WHAT THE TASK REQUIRES: Retyping the entries exactly is all that is required.

SUPPLIED MATERIAL:

N -3.691 -3.628 5.893
Zn -9.522 -11.922 7.011
In -11.959 -9.517 7.024
In -7.053 -9.5 7.022
Zn -9.491 -7.098 7.013
Zn -4.752 -11.898 7.103
Zn -4.757 -7.125 7.109
In -11.867 -4.784 7.089
In -7.146 -4.723 7.088
N -8.177 -10.921 8.189
N -10.837 -8.098 8.193
N -10.766 -12.898 8.278
N -6.005 -12.915 8.31
N -12.999 -10.864 8.308
N -6.011 -8.166 8.312
N -13.008 -6.106 8.311
N -8.24 -6.123 8.275
In -9.504 -9.505 8.944
In -9.504 -4.756 9.333
Ge -11.908 -11.924 9.401
Ge -7.119 -11.894 9.409
In -4.748 -9.512 9.401
Ge -11.893 -7.125 9.413
Ge -7.099 -7.097 9.4
In -4.752 -4.754 9.415

One interstitial In atom (Ge8In17N32Zn8, charge +2, atomic moments summing to 0.7 μB), loosely relaxed in r2SCAN:
65
Lattice="-9.5088 0 0 0 -9.5088 0 -4.7544 -4.7544 9.4259" pbc="T T T"
N -3.361 -8.313 1.076
N -8.155 -8.249 1.109
N -1.33 -6.036 1.107
N -8.171 -3.476 1.11
N -1.348 -1.262 1.107
N -6.14 -1.195 1.076
N -6.098 -6.096 1.157
N -3.398 -3.42 1.159
In -4.75 -4.756 2.123
Zn -7.205 -9.516 2.353
Zn -2.297 -9.505 2.351
In -4.766 -7.487 2.371
In -9.497 -7.169 2.351
Zn -7.388 -4.769 2.356
Zn -2.108 -4.744 2.353
In -9.512 -2.341 2.35
In -4.735 -2.024 2.371
N -8.407 -10.538 3.605
N -10.606 -8.481 3.603
N -8.424 -5.814 3.622
N -3.712 -5.823 3.628
N -10.586 -3.696 3.621
N -5.796 -3.692 3.626
N -3.558 -10.441 3.664
N -5.945 -8.578 3.664
In -11.872 -11.888 4.739
In -7.148 -11.866 4.72
Ge -9.506 -9.509 4.731
In -11.863 -7.154 4.723
In -7.14 -7.131 4.741
Ge -9.505 -4.756 4.733
Ge -4.751 -9.509 4.777
Ge -4.753 -4.757 4.892
N -5.737 -10.68 5.839
N -3.768 -8.338 5.841
N -10.549 -5.859 5.819
N -8.463 -3.649 5.817
N -10.536 -10.61 5.857
N -8.477 -8.409 5.857
N -5.812 -5.881 5.894
N -3.692 -3.63 5.89
Zn -9.514 -11.925 7.009
In -11.962 -9.512 7.017
In -7.051 -9.507 7.017
Zn -9.496 -7.095 7.01
Zn -4.746 -11.901 7.108
Zn -4.76 -7.12 7.113
In -11.87 -4.78 7.094
In -7.143 -4.728 7.095
N -8.172 -10.923 8.197
N -10.842 -8.094 8.197
N -10.761 -12.893 8.279
N -6.002 -12.916 8.315
N -12.993 -10.857 8.311
N -6.019 -8.168 8.314
N -13.01 -6.102 8.316
N -8.247 -6.128 8.279
In -9.505 -9.507 8.897
In -9.503 -4.755 9.331
Ge -11.897 -11.914 9.4
Ge -7.115 -11.898 9.416
In -4.749 -9.511 9.4
Ge -11.896 -7.122 9.417
Ge -7.111 -7.109 9.4
In -4.752 -4.755 9.422

N in place of one Zn atom (Ge8In16N33Zn7, charge +1), loosely relaxed in r2SCAN:
64
Lattice="-9.5088 0 0 0 -9.5088 0 -4.7544 -4.7544 9.4259" pbc="T T T"
In -0.049 -9.504 0.037
Ge -7.136 -7.116 0.009
Ge -7.154 -2.4 0.038
Ge -2.385 -2.363 0.007
In -4.759 -0.03 0.001
N -8.154 -8.255 1.119
N -3.409 -8.234 1.124
N -6.105 -6.003 1.109
N -1.352 -6.011 1.108
N -3.399 -3.491 1.133
N -6.128 -1.263 1.135
N -8.203 -3.504 1.156
N -1.356 -1.261 1.16
Zn -2.407 -9.518 2.331
In -9.514 -7.131 2.32
In -4.783 -7.128 2.312
Zn -2.378 -4.765 2.321
Zn -7.098 -4.733 2.311
In -9.524 -2.36 2.347
In -4.758 -2.376 2.344
Zn -7.134 -9.512 2.359
N -8.4 -10.559 3.584
N -3.648 -10.538 3.6
N -10.607 -8.479 3.576
N -5.851 -8.488 3.575
N -8.365 -5.808 3.564
N -3.633 -5.77 3.586
N -10.645 -3.757 3.612
N -5.871 -3.726 3.599
In -2.549 -7.302 4.543
Ge -9.317 -4.596 4.536
In -11.884 -11.863 4.718
In -7.101 -11.848 4.713
Ge -9.491 -9.517 4.707
Ge -4.784 -9.534 4.718
In -7.102 -7.149 4.716
Ge -4.762 -4.759 4.711
N -8.443 -8.409 5.741
N -10.531 -10.622 5.826
N -5.77 -5.872 5.828
N -8.472 -3.641 5.846
N -3.718 -3.637 5.815
N -5.801 -10.612 5.87
N -3.759 -8.419 5.856
N -10.383 -6.067 5.984
N -9.809 -6.815 6.681
Zn -9.513 -11.869 7.074
Zn -4.775 -11.866 7.086
In -11.87 -9.503 7.079
In -7.188 -9.455 7.081
Zn -4.776 -7.144 7.081
In -7.117 -4.787 7.089
In -12.057 -4.655 7.22
N -10.762 -12.914 8.304
N -6.016 -12.902 8.3
N -13.001 -10.877 8.294
N -8.259 -10.857 8.299
N -6.027 -8.151 8.314
N -13.039 -6.126 8.331
N -10.878 -8.218 8.389
N -8.182 -6.028 8.382
Ge -7.141 -11.882 9.417
In -9.505 -9.462 9.387
In -4.757 -9.51 9.399

N in place of one Zn atom (Ge8In16N33Zn7, charge +3), loosely relaxed in r2SCAN:
64
Lattice="-9.5088 0 0 0 -9.5088 0 -4.7544 -4.7544 9.4259" pbc="T T T"
Ge -7.148 -7.145 0.002
In -9.477 -4.786 0.041
Ge -7.151 -2.416 0.033
Ge -2.299 -2.553 0.081
N -3.453 -8.314 1.033
N -8.174 -8.277 1.11
N -6.118 -6.051 1.141
N -1.388 -6.032 1.108
N -3.433 -3.529 1.131
N -6.104 -1.267 1.125
N -1.426 -1.264 1.088
N -8.217 -3.462 1.206
Zn -7.132 -9.496 2.34
Zn -2.464 -9.521 2.323
In -4.738 -7.159 2.333
In -9.517 -7.14 2.311
Zn -7.1 -4.734 2.316
Zn -2.375 -4.809 2.376
In -9.55 -2.351 2.412
In -4.754 -2.367 2.367
N -10.689 -8.446 3.54
N -3.645 -10.538 3.627
N -8.432 -10.43 3.648
N -5.881 -8.501 3.605
N -8.379 -5.797 3.552
N -3.613 -5.81 3.631
N -5.863 -3.725 3.608
N -10.648 -3.775 3.659
In -7.031 -7.048 4.62
In -7.116 -11.826 4.684
Ge -9.675 -9.487 4.662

SOLUTION FOR THIS TASK:
N -3.691 -3.628 5.893
Zn -9.522 -11.922 7.011
In -11.959 -9.517 7.024
In -7.053 -9.5 7.022
Zn -9.491 -7.098 7.013
Zn -4.752 -11.898 7.103
Zn -4.757 -7.125 7.109
In -11.867 -4.784 7.089
In -7.146 -4.723 7.088
N -8.177 -10.921 8.189
N -10.837 -8.098 8.193
N -10.766 -12.898 8.278
N -6.005 -12.915 8.31
N -12.999 -10.864 8.308
N -6.011 -8.166 8.312
N -13.008 -6.106 8.311
N -8.24 -6.123 8.275
In -9.504 -9.505 8.944
In -9.504 -4.756 9.333
Ge -11.908 -11.924 9.401
Ge -7.119 -11.894 9.409
In -4.748 -9.512 9.401
Ge -11.893 -7.125 9.413
Ge -7.099 -7.097 9.4
In -4.752 -4.754 9.415

One interstitial In atom (Ge8In17N32Zn8, charge +2, atomic moments summing to 0.7 μB), loosely relaxed in r2SCAN:
65
Lattice="-9.5088 0 0 0 -9.5088 0 -4.7544 -4.7544 9.4259" pbc="T T T"
N -3.361 -8.313 1.076
N -8.155 -8.249 1.109
N -1.33 -6.036 1.107
N -8.171 -3.476 1.11
N -1.348 -1.262 1.107
N -6.14 -1.195 1.076
N -6.098 -6.096 1.157
N -3.398 -3.42 1.159
In -4.75 -4.756 2.123
Zn -7.205 -9.516 2.353
Zn -2.297 -9.505 2.351
In -4.766 -7.487 2.371
In -9.497 -7.169 2.351
Zn -7.388 -4.769 2.356
Zn -2.108 -4.744 2.353
In -9.512 -2.341 2.35
In -4.735 -2.024 2.371
N -8.407 -10.538 3.605
N -10.606 -8.481 3.603
N -8.424 -5.814 3.622
N -3.712 -5.823 3.628
N -10.586 -3.696 3.621
N -5.796 -3.692 3.626
N -3.558 -10.441 3.664
N -5.945 -8.578 3.664
In -11.872 -11.888 4.739
In -7.148 -11.866 4.72
Ge -9.506 -9.509 4.731
In -11.863 -7.154 4.723
In -7.14 -7.131 4.741
Ge -9.505 -4.756 4.733
Ge -4.751 -9.509 4.777
Ge -4.753 -4.757 4.892
N -5.737 -10.68 5.839
N -3.768 -8.338 5.841
N -10.549 -5.859 5.819
N -8.463 -3.649 5.817
N -10.536 -10.61 5.857
N -8.477 -8.409 5.857
N -5.812 -5.881 5.894
N -3.692 -3.63 5.89
Zn -9.514 -11.925 7.009
In -11.962 -9.512 7.017
In -7.051 -9.507 7.017
Zn -9.496 -7.095 7.01
Zn -4.746 -11.901 7.108
Zn -4.76 -7.12 7.113
In -11.87 -4.78 7.094
In -7.143 -4.728 7.095
N -8.172 -10.923 8.197
N -10.842 -8.094 8.197
N -10.761 -12.893 8.279
N -6.002 -12.916 8.315
N -12.993 -10.857 8.311
N -6.019 -8.168 8.314
N -13.01 -6.102 8.316
N -8.247 -6.128 8.279
In -9.505 -9.507 8.897
In -9.503 -4.755 9.331
Ge -11.897 -11.914 9.4
Ge -7.115 -11.898 9.416
In -4.749 -9.511 9.4
Ge -11.896 -7.122 9.417
Ge -7.111 -7.109 9.4
In -4.752 -4.755 9.422

N in place of one Zn atom (Ge8In16N33Zn7, charge +1), loosely relaxed in r2SCAN:
64
Lattice="-9.5088 0 0 0 -9.5088 0 -4.7544 -4.7544 9.4259" pbc="T T T"
In -0.049 -9.504 0.037
Ge -7.136 -7.116 0.009
Ge -7.154 -2.4 0.038
Ge -2.385 -2.363 0.007
In -4.759 -0.03 0.001
N -8.154 -8.255 1.119
N -3.409 -8.234 1.124
N -6.105 -6.003 1.109
N -1.352 -6.011 1.108
N -3.399 -3.491 1.133
N -6.128 -1.263 1.135
N -8.203 -3.504 1.156
N -1.356 -1.261 1.16
Zn -2.407 -9.518 2.331
In -9.514 -7.131 2.32
In -4.783 -7.128 2.312
Zn -2.378 -4.765 2.321
Zn -7.098 -4.733 2.311
In -9.524 -2.36 2.347
In -4.758 -2.376 2.344
Zn -7.134 -9.512 2.359
N -8.4 -10.559 3.584
N -3.648 -10.538 3.6
N -10.607 -8.479 3.576
N -5.851 -8.488 3.575
N -8.365 -5.808 3.564
N -3.633 -5.77 3.586
N -10.645 -3.757 3.612
N -5.871 -3.726 3.599
In -2.549 -7.302 4.543
Ge -9.317 -4.596 4.536
In -11.884 -11.863 4.718
In -7.101 -11.848 4.713
Ge -9.491 -9.517 4.707
Ge -4.784 -9.534 4.718
In -7.102 -7.149 4.716
Ge -4.762 -4.759 4.711
N -8.443 -8.409 5.741
N -10.531 -10.622 5.826
N -5.77 -5.872 5.828
N -8.472 -3.641 5.846
N -3.718 -3.637 5.815
N -5.801 -10.612 5.87
N -3.759 -8.419 5.856
N -10.383 -6.067 5.984
N -9.809 -6.815 6.681
Zn -9.513 -11.869 7.074
Zn -4.775 -11.866 7.086
In -11.87 -9.503 7.079
In -7.188 -9.455 7.081
Zn -4.776 -7.144 7.081
In -7.117 -4.787 7.089
In -12.057 -4.655 7.22
N -10.762 -12.914 8.304
N -6.016 -12.902 8.3
N -13.001 -10.877 8.294
N -8.259 -10.857 8.299
N -6.027 -8.151 8.314
N -13.039 -6.126 8.331
N -10.878 -8.218 8.389
N -8.182 -6.028 8.382
Ge -7.141 -11.882 9.417
In -9.505 -9.462 9.387
In -4.757 -9.51 9.399

N in place of one Zn atom (Ge8In16N33Zn7, charge +3), loosely relaxed in r2SCAN:
64
Lattice="-9.5088 0 0 0 -9.5088 0 -4.7544 -4.7544 9.4259" pbc="T T T"
Ge -7.148 -7.145 0.002
In -9.477 -4.786 0.041
Ge -7.151 -2.416 0.033
Ge -2.299 -2.553 0.081
N -3.453 -8.314 1.033
N -8.174 -8.277 1.11
N -6.118 -6.051 1.141
N -1.388 -6.032 1.108
N -3.433 -3.529 1.131
N -6.104 -1.267 1.125
N -1.426 -1.264 1.088
N -8.217 -3.462 1.206
Zn -7.132 -9.496 2.34
Zn -2.464 -9.521 2.323
In -4.738 -7.159 2.333
In -9.517 -7.14 2.311
Zn -7.1 -4.734 2.316
Zn -2.375 -4.809 2.376
In -9.55 -2.351 2.412
In -4.754 -2.367 2.367
N -10.689 -8.446 3.54
N -3.645 -10.538 3.627
N -8.432 -10.43 3.648
N -5.881 -8.501 3.605
N -8.379 -5.797 3.552
N -3.613 -5.81 3.631
N -5.863 -3.725 3.608
N -10.648 -3.775 3.659
In -7.031 -7.048 4.62
In -7.116 -11.826 4.684
Ge -9.675 -9.487 4.662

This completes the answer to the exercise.